Exercise details: Locate, in the data below, the line that contains "WRuCo4; F-43m; -;" and the line that contains "RuNi5Cu2; P-6m2; at"; reproduce exactly those two lines and every line between them, nothing more.

Stored data:
════

Simulation summary

Crystal; Symmetry; Case; Theory; Result
PdSi; C2/m; -; r²SCAN; "near-Fermi-level density of states (DOS, window half-width ≈ 0.2 eV) 0.257 states/eV per atom; modulus of rigidity (Hill average) 49.62 GPa; polycrystalline Young's modulus (Hill) 134.8 GPa; Poisson's ratio (Voigt–Reuss–Hill average) 0.358; aggregate compressional wave velocity VP 5.526 km/s; transverse sound velocity vt of the polycrystalline aggregate 2.599 km/s"
ScRhIn5; P4/mmm; +1% uniaxial deformation along [100]; PBEsol; "near-Fermi-level density of states (DOS, window half-width ≈ 0.2 eV) 0.333 states/eV per atom; total energy per atom referenced to zero strain 0.742 meV/atom; uniaxial stress (tension positive) 1.166 GPa"
WRuCo4; F-43m; -; r²SCAN; "near-Fermi-level density of states (DOS, window half-width ≈ 0.2 eV) 0.838 states/eV per atom; spin polarisation of the electronic states near the Fermi level -59.00 %; maximum spin magnetic moment on a single atom 1.864 Bohr magnetons"
WN2; R-3m; -; BEEF-vdW; "near-Fermi-level density of states (DOS, window half-width ≈ 0.2 eV) 0.353 states/eV per atom; average Fermi velocity 4.971 10⁵ m/s; modulus of rigidity (Hill average) 62.35 GPa; polycrystalline Young's modulus (Hill) 175.0 GPa; C11 373.6 GPa; C12 271.4 GPa"
Au4Ag4Sn; I4/mmm; -; HSE06; near-Fermi-level density of states (DOS, window half-width ≈ 0.2 eV) 0.225 states/eV per atom
ScTa6Nb2; P-3m1; -1% uniaxial deformation along [11-20]; PBEsol; "near-Fermi-level density of states (DOS, window half-width ≈ 0.2 eV) 1.238 states/eV per atom; total energy per atom referenced to zero strain 0.735 meV/atom; uniaxial stress (tension positive) -1.270 GPa"
Pd2BiTe; P-6m2; +2.4% [1-100] uniaxial strain, lateral dimensions fixed; BLYP; "near-Fermi-level density of states (DOS, window half-width ≈ 0.2 eV) 0.526 states/eV per atom; average Fermi velocity 5.674 10⁵ m/s"
LaAl2; Fd-3m; on the lattice of GdAl2; PBEsol; near-Fermi-level density of states (DOS, window half-width ≈ 0.2 eV) 0.596 states/eV per atom
HfTiSi; P4/nmm; -; PBEsol; near-Fermi-level density of states (DOS, window half-width ≈ 0.2 eV) 0.798 states/eV per atom
RuNi5Cu2; P-6m2; at 2.5 GPa; PBEsol; "near-Fermi-level density of states (DOS, window half-width ≈ 0.2 eV) 1.601 states/eV per atom; spin polarisation of the electronic states near the Fermi level -63.97 %; maximum spin magnetic moment on a single atom 0.722 Bohr magnetons"
Zn2VSe4; I-4; +1.2% biaxial strain in the (001) plane; r²SCAN; "near-Fermi-level density of states (DOS, window half-width ≈ 0.2 eV) 0.303 states/eV per atom; spin polarisation of the electronic states near the Fermi level 100 %; maximum spin magnetic moment on a single atom 1.254 Bohr magnetons; total energy per atom referenced to zero strain 1.079 meV/atom; mean biaxial stress (tension positive) 0.657 GPa"
ZrTi5AlAs2; Amm2; -; r2SCAN+SOC; near-Fermi-level density of states (DOS, window half-width ≈ 0.2 eV) 0.400 states/eV per atom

════

Exercise solution:
WRuCo4; F-43m; -; r²SCAN; "near-Fermi-level density of states (DOS, window half-width ≈ 0.2 eV) 0.838 states/eV per atom; spin polarisation of the electronic states near the Fermi level -59.00 %; maximum spin magnetic moment on a single atom 1.864 Bohr magnetons"
WN2; R-3m; -; BEEF-vdW; "near-Fermi-level density of states (DOS, window half-width ≈ 0.2 eV) 0.353 states/eV per atom; average Fermi velocity 4.971 10⁵ m/s; modulus of rigidity (Hill average) 62.35 GPa; polycrystalline Young's modulus (Hill) 175.0 GPa; C11 373.6 GPa; C12 271.4 GPa"
Au4Ag4Sn; I4/mmm; -; HSE06; near-Fermi-level density of states (DOS, window half-width ≈ 0.2 eV) 0.225 states/eV per atom
ScTa6Nb2; P-3m1; -1% uniaxial deformation along [11-20]; PBEsol; "near-Fermi-level density of states (DOS, window half-width ≈ 0.2 eV) 1.238 states/eV per atom; total energy per atom referenced to zero strain 0.735 meV/atom; uniaxial stress (tension positive) -1.270 GPa"
Pd2BiTe; P-6m2; +2.4% [1-100] uniaxial strain, lateral dimensions fixed; BLYP; "near-Fermi-level density of states (DOS, window half-width ≈ 0.2 eV) 0.526 states/eV per atom; average Fermi velocity 5.674 10⁵ m/s"
LaAl2; Fd-3m; on the lattice of GdAl2; PBEsol; near-Fermi-level density of states (DOS, window half-width ≈ 0.2 eV) 0.596 states/eV per atom
HfTiSi; P4/nmm; -; PBEsol; near-Fermi-level density of states (DOS, window half-width ≈ 0.2 eV) 0.798 states/eV per atom
RuNi5Cu2; P-6m2; at 2.5 GPa; PBEsol; "near-Fermi-level density of states (DOS, window half-width ≈ 0.2 eV) 1.601 states/eV per atom; spin polarisation of the electronic states near the Fermi level -63.97 %; maximum spin magnetic moment on a single atom 0.722 Bohr magnetons"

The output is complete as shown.